*ACTIVITY*
Write out every entry exactly as it stands.

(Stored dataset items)

With one-shot HSE06 on r2SCAN+rVV10 orbitals and geometries, we obtain for a substrate-free ZrO₂ film 8 cation layers thick, cut parallel to the (101) plane of the tetragonal P42/nmc crystal (planes indexed using lattice constants 3.6, 3.6, 5.2 Å, after adsorption of 4 H₂O on each face of the 45 Å² cell) (remark: not checked against measurements; sensitive to the arrangement of H; the k-mesh can miss a band edge) a χ (bulk CBM, two-surface average) of 0.81 eV.

Calculations on a free-standing (001) slab of antipolar orthorhombic (Pbca) Hf₀.₅Zr₀.₅O₂ with 6 cation layers (indices based on a 10.0 × 5.2 × 5.1 Å unit cell, layered Hf/Zr ordering, 5 adsorbed H₂O per face, 53 Å² surface cell) with r2SCAN+rVV10 (remark: not checked against measurements; some molecules are loosely bound and turn easily; sensitive to the arrangement of H; the k-mesh can miss a band edge) yield a χ (bulk CBM, two-surface average) of 2.00 eV.

Calculations on a freestanding HfO₂ membrane with (100) faces and 3 cation layers, derived from the monoclinic P21/c polymorph (unpassivated) with HSE06 on r2SCAN+rVV10 geometries (remark: not checked against measurements; it may have no barrier to the lower form; only metastable; the k-mesh can miss a band edge) yield a χ (from bulk CBM, face with higher E_vac) of 3.18 eV and an electron affinity E_vac − EC (bulk EC, lower of the two faces' vacuum levels) of 1.98 eV.

With HSE06 on r2SCAN+rVV10 geometries, we obtain for a freestanding (110)-oriented rutile TiO₂ (P42/mnm) film 3 cation layers thick (unpassivated) (remark: not checked against measurements; the k-mesh can miss a band edge) a χ (bulk CBM, two-surface average) of 5.04 eV.

Calculations on a free-standing (100) film of 6 cation layers cut from θ (C2/m) Al2O3 (indexed on a 11.8 × 2.9 × 5.6 Å cell, 2×1 cell, with 1 × (O added as a peroxide) on each face per 33 Å² cell) with r2SCAN+rVV10 (remark: not checked against measurements; the k-mesh can miss a band edge) yield a χ (bulk CBM, two-surface average) of 1.81 eV.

transition state of the gas-phase reaction CoCp2 + SiH(NH2)3 → CoHCp + Si(NH2)3(cyclo[CHCHCHCHCH]), quartet path; second reactant: a molecular model of a hydride on nitride; surface modeled: silicon nitride; ωB97X-D3(BJ) (remark: another of the model's groups binds in the highest saddle, which may lie too low); breaking cobalt–carbon bond distance: 2.46 Å; Mayer bond order of the breaking Co–C bond: 0.43; breaking silicon–hydrogen bond distance: 1.64 Å; Mayer bond order of the breaking Si–H bond: 0.56; interatomic distance R(Co-H) of the incipient bond: 1.73 Å; Mayer bond order (MBO) of the Co–H bond being formed: 0.41
loss of chlorine to the surface, cyclo[CH(SiCl)CHCHCHCH]* → cyclo[CH(Si)CHCHCHCH]* + Cl*, on Ru/Si-terminated CsCl-type RuSi(110); harmonic transition-state theory on optB88-vdW//rev-vdW-DF2 (remark: the same calculation in rev-vdW-DF2 missed its lab check on barriers); log10(k1/s⁻¹), forward step, T = 200 °C: 2.5; log10(k1/s⁻¹), forward step, T = 300 °C: 4.2; log10(k1/s⁻¹), forward step, T = 400 °C: 5.5; log10 of the backward rate constant in site⁻¹ s⁻¹ at 300 °C and unit coverages: 11.7
β-Ga2O3, substitutional Ag impurity at the Ga site, on the 4i site with 6 O neighbours at a mean 2.00 Å; DD-RSH-CAM (remark: this charge state isn't settled); d_min(Ag–O), q = +2: 1.96 Å; displacement of Ag from the lattice site in charge state +2: 0.07 Å; d_min(Ag–O), q = +1: 1.96 Å; displacement of Ag from the lattice site in charge state +1: 0.04 Å; d_min(Ag–O), q = 0: 2.06 Å; displacement of Ag from the lattice site in charge state 0: 0.02 Å
Al in Fm-3m, substitutional Ag on the Al site at the (111) intrinsic stacking fault; RPBE on rescaled r2SCAN geometries (VASP) (remark: not checked against measurements); ΔE_seg (site adjacent to the fault plane, nearest position, negative = segregation favored): 0.012 eV; E_seg at the most stable site near the fault, negative for binding: -0.023 eV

*RESPONSE TO THE TASK*
With one-shot HSE06 on r2SCAN+rVV10 orbitals and geometries, we obtain for a substrate-free ZrO₂ film 8 cation layers thick, cut parallel to the (101) plane of the tetragonal P42/nmc crystal (planes indexed using lattice constants 3.6, 3.6, 5.2 Å, after adsorption of 4 H₂O on each face of the 45 Å² cell) (remark: not checked against measurements; sensitive to the arrangement of H; the k-mesh can miss a band edge) a χ (bulk CBM, two-surface average) of 0.81 eV.

Calculations on a free-standing (001) slab of antipolar orthorhombic (Pbca) Hf₀.₅Zr₀.₅O₂ with 6 cation layers (indices based on a 10.0 × 5.2 × 5.1 Å unit cell, layered Hf/Zr ordering, 5 adsorbed H₂O per face, 53 Å² surface cell) with r2SCAN+rVV10 (remark: not checked against measurements; some molecules are loosely bound and turn easily; sensitive to the arrangement of H; the k-mesh can miss a band edge) yield a χ (bulk CBM, two-surface average) of 2.00 eV.

Calculations on a freestanding HfO₂ membrane with (100) faces and 3 cation layers, derived from the monoclinic P21/c polymorph (unpassivated) with HSE06 on r2SCAN+rVV10 geometries (remark: not checked against measurements; it may have no barrier to the lower form; only metastable; the k-mesh can miss a band edge) yield a χ (from bulk CBM, face with higher E_vac) of 3.18 eV and an electron affinity E_vac − EC (bulk EC, lower of the two faces' vacuum levels) of 1.98 eV.

With HSE06 on r2SCAN+rVV10 geometries, we obtain for a freestanding (110)-oriented rutile TiO₂ (P42/mnm) film 3 cation layers thick (unpassivated) (remark: not checked against measurements; the k-mesh can miss a band edge) a χ (bulk CBM, two-surface average) of 5.04 eV.

Calculations on a free-standing (100) film of 6 cation layers cut from θ (C2/m) Al2O3 (indexed on a 11.8 × 2.9 × 5.6 Å cell, 2×1 cell, with 1 × (O added as a peroxide) on each face per 33 Å² cell) with r2SCAN+rVV10 (remark: not checked against measurements; the k-mesh can miss a band edge) yield a χ (bulk CBM, two-surface average) of 1.81 eV.

transition state of the gas-phase reaction CoCp2 + SiH(NH2)3 → CoHCp + Si(NH2)3(cyclo[CHCHCHCHCH]), quartet path; second reactant: a molecular model of a hydride on nitride; surface modeled: silicon nitride; ωB97X-D3(BJ) (remark: another of the model's groups binds in the highest saddle, which may lie too low); breaking cobalt–carbon bond distance: 2.46 Å; Mayer bond order of the breaking Co–C bond: 0.43; breaking silicon–hydrogen bond distance: 1.64 Å; Mayer bond order of the breaking Si–H bond: 0.56; interatomic distance R(Co-H) of the incipient bond: 1.73 Å; Mayer bond order (MBO) of the Co–H bond being formed: 0.41
loss of chlorine to the surface, cyclo[CH(SiCl)CHCHCHCH]* → cyclo[CH(Si)CHCHCHCH]* + Cl*, on Ru/Si-terminated CsCl-type RuSi(110); harmonic transition-state theory on optB88-vdW//rev-vdW-DF2 (remark: the same calculation in rev-vdW-DF2 missed its lab check on barriers); log10(k1/s⁻¹), forward step, T = 200 °C: 2.5; log10(k1/s⁻¹), forward step, T = 300 °C: 4.2; log10(k1/s⁻¹), forward step, T = 400 °C: 5.5; log10 of the backward rate constant in site⁻¹ s⁻¹ at 300 °C and unit coverages: 11.7
β-Ga2O3, substitutional Ag impurity at the Ga site, on the 4i site with 6 O neighbours at a mean 2.00 Å; DD-RSH-CAM (remark: this charge state isn't settled); d_min(Ag–O), q = +2: 1.96 Å; displacement of Ag from the lattice site in charge state +2: 0.07 Å; d_min(Ag–O), q = +1: 1.96 Å; displacement of Ag from the lattice site in charge state +1: 0.04 Å; d_min(Ag–O), q = 0: 2.06 Å; displacement of Ag from the lattice site in charge state 0: 0.02 Å
Al in Fm-3m, substitutional Ag on the Al site at the (111) intrinsic stacking fault; RPBE on rescaled r2SCAN geometries (VASP) (remark: not checked against measurements); ΔE_seg (site adjacent to the fault plane, nearest position, negative = segregation favored): 0.012 eV; E_seg at the most stable site near the fault, negative for binding: -0.023 eV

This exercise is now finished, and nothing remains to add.